(Task directions):
From the entries that follow, report every line in which "zincblende" occurs.

──────── Dataset records

{"formula": "Cm ScAl3N4(010) [wurtzite (11-20)] on R-3c Al2O3(01-12), fit 3", "xc": "ML-r2SCAN+rVV10", "remark": "this method failed a lab check", "ideal work of separation (W_sep) [J/m²]": 2.90}
{"formula": "Co2Si (100) (Pnma) deposited on Ga2AsP (100) (P-4m2) [zincblende (110)]", "xc": "ML-r2SCAN+rVV10", "remark": "this method failed a lab check", "ideal work of separation (W_sep) [J/m²]": 3.19}
{"formula": "PbS (110) (Fm-3m) deposited on AlGaAs2 (100) (P-4m2) [zincblende (110)]", "xc": "ML-r2SCAN+rVV10", "remark": "this method failed a lab check", "ideal work of separation (W_sep) [J/m²]": 1.09}
{"formula": "HoRh (110) (Pm-3m) deposited on MgF2 (101) (P4_2/mnm)", "xc": "ML-r2SCAN+rVV10", "remark": "this method failed a lab check", "ideal work of separation (W_sep) [J/m²]": 1.00}
{"formula": "BiOBr (001) (P4/nmm) deposited on SrTa2O6 (101) (Pnma)", "xc": "ML-r2SCAN+rVV10", "remark": "this method failed a lab check", "ideal work of separation (W_sep) [J/m²]": 0.32}
{"formula": "Fd-3m Lu2Ti2O7(100) on Fm-3m LiF(100)", "xc": "ML-r2SCAN+rVV10", "remark": "this method failed a lab check", "ideal work of separation (W_sep) [J/m²]": 0.66}
{"formula": "MgS (100) (Fm-3m) deposited on BaO2 (001) (I4/mmm)", "xc": "ML-r2SCAN+rVV10", "remark": "this method failed a lab check", "ideal work of separation (W_sep) [J/m²]": 0.47}
{"formula": "P4/nmm Bi2OS2(001) on I-42d CuGaS2(101)", "xc": "ML-r2SCAN+rVV10", "remark": "this method failed a lab check", "ideal work of separation (W_sep) [J/m²]": 0.43}
{"formula": "ZrRh3 (100) (Pm-3m) deposited on BaTiO3 (100) (P4mm)", "xc": "ML-r2SCAN+rVV10", "remark": "this method failed a lab check", "ideal work of separation (W_sep) [J/m²]": 3.08}
{"formula": "NbB (111) (Cmcm) deposited on BaTe (100) (Fm-3m)", "xc": "ML-r2SCAN+rVV10", "remark": "this method failed a lab check", "ideal work of separation (W_sep) [J/m²]": 1.18}
{"formula": "PbSe (100) (Fm-3m) deposited on SrZn2As2 (0001) (P-3m1)", "xc": "ML-r2SCAN+rVV10", "remark": "this method failed a lab check", "ideal work of separation (W_sep) [J/m²]": 0.65}
{"formula": "ZnIn2Se4 (100) (I-4) deposited on SrAgP (10-12) (P6_3/mmc)", "xc": "ML-r2SCAN+rVV10", "remark": "this method failed a lab check", "ideal work of separation (W_sep) [J/m²]": 1.06}
{"formula": "Fm-3m PbSe(100) on I-42d CuInS2(110), fit 2", "xc": "ML-r2SCAN+rVV10", "remark": "this method failed a lab check", "ideal work of separation (W_sep) [J/m²]": 0.50}
{"formula": "PdSi (101) (Pnma) deposited on Co (0001) (P6_3/mmc)", "xc": "ML-r2SCAN+rVV10", "remark": "this method failed a lab check", "ideal work of separation (W_sep) [J/m²]": 3.44}
{"formula": "F-43m SiC(111)B on Imma Zn2SnO4(001) [spinel (100)]", "xc": "ML-r2SCAN+rVV10", "remark": "this method failed a lab check", "ideal work of separation (W_sep) [J/m²]": 3.04}
{"formula": "Hf2S (0001) (P6_3/mmc) deposited on NbSb2 (10-1) (C2/m)", "xc": "ML-r2SCAN+rVV10", "remark": "this method failed a lab check", "ideal work of separation (W_sep) [J/m²]": 2.79}
{"formula": "NiSb (10-11) (P6_3/mmc) deposited on W (110) (Im-3m)", "xc": "ML-r2SCAN+rVV10", "remark": "this method failed a lab check", "ideal work of separation (W_sep) [J/m²]": 3.77}
{"formula": "NbGe2 (0001) (P6_222) deposited on Cu3Sn (001) (Pmmn)", "xc": "ML-r2SCAN+rVV10", "remark": "this method failed a lab check", "ideal work of separation (W_sep) [J/m²]": 2.36}
{"formula": "ZnSe2 (100) (Pa-3) deposited on Co3O4 (100) (Fd-3m)", "xc": "ML-r2SCAN+rVV10", "remark": "this method failed a lab check", "ideal work of separation (W_sep) [J/m²]": 1.67}
{"formula": "YGe3 (010) (Cmcm) deposited on MnIr (110) (P4/mmm)", "xc": "ML-r2SCAN+rVV10", "remark": "this method failed a lab check", "ideal work of separation (W_sep) [J/m²]": 4.09}
{"formula": "P-4m2 AlInP2(100) [zincblende (110)] on P-4m2 HgCdTe2(100) [zincblende (110)]", "xc": "ML-r2SCAN+rVV10", "remark": "this method failed a lab check", "ideal work of separation (W_sep) [J/m²]": 0.62}
{"formula": "P4mm PbTiO3(100) on P63cm YInO3(11-20)", "xc": "ML-r2SCAN+rVV10", "remark": "this method failed a lab check", "ideal work of separation (W_sep) [J/m²]": 1.99}
{"formula": "Nb3Si (110) (P4_2/n) deposited on MoP (10-10) (P-6m2)", "xc": "ML-r2SCAN+rVV10", "remark": "this method failed a lab check", "ideal work of separation (W_sep) [J/m²]": 4.57}
{"formula": "TiN (100) (Fm-3m) deposited on ZnS (110) (F-43m), lattice match 2", "xc": "ML-r2SCAN+rVV10", "remark": "this method failed a lab check", "ideal work of separation (W_sep) [J/m²]": 0.58}
{"formula": "FePt (101) (P4/mmm) deposited on V2O5 (001) (P2_1/m)", "xc": "ML-r2SCAN+rVV10", "remark": "this method failed a lab check", "ideal work of separation (W_sep) [J/m²]": 1.56}
{"formula": "AlAs (110) (F-43m) deposited on Fe3Si (110) (Fm-3m)", "xc": "ML-r2SCAN+rVV10", "remark": "this method failed a lab check", "ideal work of separation (W_sep) [J/m²]": 2.29}
{"formula": "Ba3V2O8 (0001) (R-3m) deposited on CuGaSe2 (103) (I-42d)", "xc": "ML-r2SCAN+rVV10", "remark": "this method failed a lab check", "ideal work of separation (W_sep) [J/m²]": 0.50}
{"formula": "BiSe2 (100) (C2/m) deposited on TiC (100) (Fm-3m)", "xc": "ML-r2SCAN+rVV10", "remark": "this method failed a lab check", "ideal work of separation (W_sep) [J/m²]": 0.97}
{"formula": "Ba3As2O8 (01-15) (R-3m) deposited on MoS2 (0001) (R3m)", "xc": "ML-r2SCAN+rVV10", "remark": "this method failed a lab check", "ideal work of separation (W_sep) [J/m²]": 0.34}
{"formula": "Im-3m Nb(110) on P42/mnm MgF2(110)", "xc": "ML-r2SCAN+rVV10", "remark": "this method failed a lab check", "ideal work of separation (W_sep) [J/m²]": 0.78}
{"formula": "Au (100) (Fm-3m) deposited on Ge2Sb2Te5 (0001) (P-3m1)", "xc": "ML-r2SCAN+rVV10", "remark": "this method failed a lab check", "ideal work of separation (W_sep) [J/m²]": 0.95}
{"formula": "WSi2 (101) (I4/mmm) deposited on Fe (110) (Im-3m), lattice match 2", "xc": "ML-r2SCAN+rVV10", "remark": "this method failed a lab check", "ideal work of separation (W_sep) [J/m²]": 4.27}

────────────────

(Exercise solution):
{"formula": "Co2Si (100) (Pnma) deposited on Ga2AsP (100) (P-4m2) [zincblende (110)]", "xc": "ML-r2SCAN+rVV10", "remark": "this method failed a lab check", "ideal work of separation (W_sep) [J/m²]": 3.19}
{"formula": "PbS (110) (Fm-3m) deposited on AlGaAs2 (100) (P-4m2) [zincblende (110)]", "xc": "ML-r2SCAN+rVV10", "remark": "this method failed a lab check", "ideal work of separation (W_sep) [J/m²]": 1.09}
{"formula": "P-4m2 AlInP2(100) [zincblende (110)] on P-4m2 HgCdTe2(100) [zincblende (110)]", "xc": "ML-r2SCAN+rVV10", "remark": "this method failed a lab check", "ideal work of separation (W_sep) [J/m²]": 0.62}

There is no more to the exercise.